**TASK STATEMENT**
Please give a word-for-word repeat of the line containing "aluminum calcium oxide" and all lines that come after it in the entries below, ending at the last line.
--- START ---
{"compound": "S-Sb-Te glass (41 at.% Sb and 12 at.% Te, balance S)", "method": "ML-r2SCAN+rVV10", "remark": "a learned potential made the glass", "density [g/cm³]": 4.5}
{"compound": "indium germanium gallium oxide glass (Ge/(In+Ge+Ga) = 0.28, Ga/(In+Ge+Ga) = 0.16)", "method": "ML-r2SCAN+rVV10", "remark": "a learned potential made the glass", "density [g/cm³]": 6.0}
{"compound": "lanthanum silicon aluminum phosphorus oxide glass (Si/(La+Si+Al+P) = 0.32, Al/(La+Si+Al+P) = 0.2, P/(La+Si+Al+P) = 0.09)", "method": "ML-r2SCAN+rVV10", "remark": "a learned potential made the glass", "density [g/cm³]": 4.3}
{"compound": "yttrium hafnium titanium oxide glass (Hf/(Y+Hf+Ti) = 0.18, Ti/(Y+Hf+Ti) = 0.08)", "method": "ML-r2SCAN+rVV10", "remark": "a learned potential made the glass", "density [g/cm³]": 5.9}
{"compound": "amorphous Sn71Al15As14 oxide", "method": "ML-r2SCAN+rVV10", "remark": "a learned potential made the glass", "density [g/cm³]": 5.9}
{"compound": "Se-Sn glass (18 at.% Sn, balance Se)", "method": "ML-r2SCAN+rVV10", "remark": "a learned potential made the glass", "density [g/cm³]": 4.6}
{"compound": "Au-Se-Ge glass (28 at.% Se and 18 at.% Ge, balance Au)", "method": "ML-r2SCAN+rVV10", "remark": "a learned potential made the glass", "density [g/cm³]": 10.8}
{"compound": "amorphous N62Na24P14 oxide", "method": "ML-r2SCAN+rVV10", "remark": "a learned potential made the glass", "density [g/cm³]": 3.1}
{"compound": "amorphous P37Si34Sc29 oxide", "method": "ML-r2SCAN+rVV10", "remark": "a learned potential made the glass", "density [g/cm³]": 2.7}
{"compound": "zirconium lanthanum silicon oxide glass (La/(Zr+La+Si) = 0.42, Si/(Zr+La+Si) = 0.09)", "method": "ML-r2SCAN+rVV10", "remark": "a learned potential made the glass", "density [g/cm³]": 5.6}
{"compound": "Y-Bi-O glass (cation ratio Y:Bi = 69:31)", "method": "ML-r2SCAN+rVV10", "remark": "a learned potential made the glass", "density [g/cm³]": 6.4}
{"compound": "B-Bi-La-O glass (cation ratio B:Bi:La = 68:22:10)", "method": "ML-r2SCAN+rVV10", "remark": "a learned potential made the glass", "density [g/cm³]": 4.8}
{"compound": "glassy Fe-B-W-Ti (16 at.% B, 13 at.% W and 11 at.% Ti, balance Fe)", "method": "ML-r2SCAN meta-GGA", "remark": "a learned potential made the glass", "density [g/cm³]": 9.0}
{"compound": "silicon barium phosphorus oxide glass (Ba/(Si+Ba+P) = 0.17, P/(Si+Ba+P) = 0.08)", "method": "ML-r2SCAN+rVV10", "remark": "a learned potential made the glass", "density [g/cm³]": 2.9}
{"compound": "S-Ba glass (28 at.% Ba, balance S)", "method": "ML-r2SCAN+rVV10", "remark": "a learned potential made the glass", "density [g/cm³]": 4.0}
{"compound": "amorphous Ni93Y7 oxynitride with 27% N", "method": "ML-r2SCAN+rVV10", "remark": "a learned potential made the glass", "density [g/cm³]": 5.9}
{"compound": "indium silicon zinc oxide glass (Si/(In+Si+Zn) = 0.33, Zn/(In+Si+Zn) = 0.2)", "method": "ML-r2SCAN+rVV10", "remark": "a learned potential made the glass", "density [g/cm³]": 5.1}
{"compound": "Se-Ge-Te glass (26 at.% Ge and 23 at.% Te, balance Se)", "method": "ML-r2SCAN+rVV10", "remark": "a learned potential made the glass", "density [g/cm³]": 4.5}
{"compound": "amorphous Si64Al26Zr10 oxynitride with 24% N", "method": "ML-r2SCAN+rVV10", "remark": "a learned potential made the glass", "density [g/cm³]": 3.0}
{"compound": "amorphous Ga57Se43 oxide", "method": "ML-r2SCAN+rVV10", "remark": "a learned potential made the glass", "density [g/cm³]": 4.4}
{"compound": "silicon aluminum calcium oxide glass (Al/(Si+Al+Ca) = 0.21, Ca/(Si+Al+Ca) = 0.08)", "method": "ML-r2SCAN+rVV10", "remark": "a learned potential made the glass", "density [g/cm³]": 2.4}
{"compound": "magnesium yttrium oxide glass (Mg0.81Y0.19O1.095)", "method": "ML-r2SCAN+rVV10", "remark": "a learned potential made the glass", "density [g/cm³]": 3.5}
{"compound": "silicon aluminum lanthanum oxide glass (Al/(Si+Al+La) = 0.37, La/(Si+Al+La) = 0.14)", "method": "ML-r2SCAN+rVV10", "remark": "a learned potential made the glass", "density [g/cm³]": 3.2}
{"compound": "amorphous La71Si22Bi7 oxynitride with 31% N", "method": "ML-r2SCAN+rVV10", "remark": "a learned potential made the glass", "density [g/cm³]": 5.9}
--- END ---
**ANSWER BELOW**
{"compound": "silicon aluminum calcium oxide glass (Al/(Si+Al+Ca) = 0.21, Ca/(Si+Al+Ca) = 0.08)", "method": "ML-r2SCAN+rVV10", "remark": "a learned potential made the glass", "density [g/cm³]": 2.4}
{"compound": "magnesium yttrium oxide glass (Mg0.81Y0.19O1.095)", "method": "ML-r2SCAN+rVV10", "remark": "a learned potential made the glass", "density [g/cm³]": 3.5}
{"compound": "silicon aluminum lanthanum oxide glass (Al/(Si+Al+La) = 0.37, La/(Si+Al+La) = 0.14)", "method": "ML-r2SCAN+rVV10", "remark": "a learned potential made the glass", "density [g/cm³]": 3.2}
{"compound": "amorphous La71Si22Bi7 oxynitride with 31% N", "method": "ML-r2SCAN+rVV10", "remark": "a learned potential made the glass", "density [g/cm³]": 5.9}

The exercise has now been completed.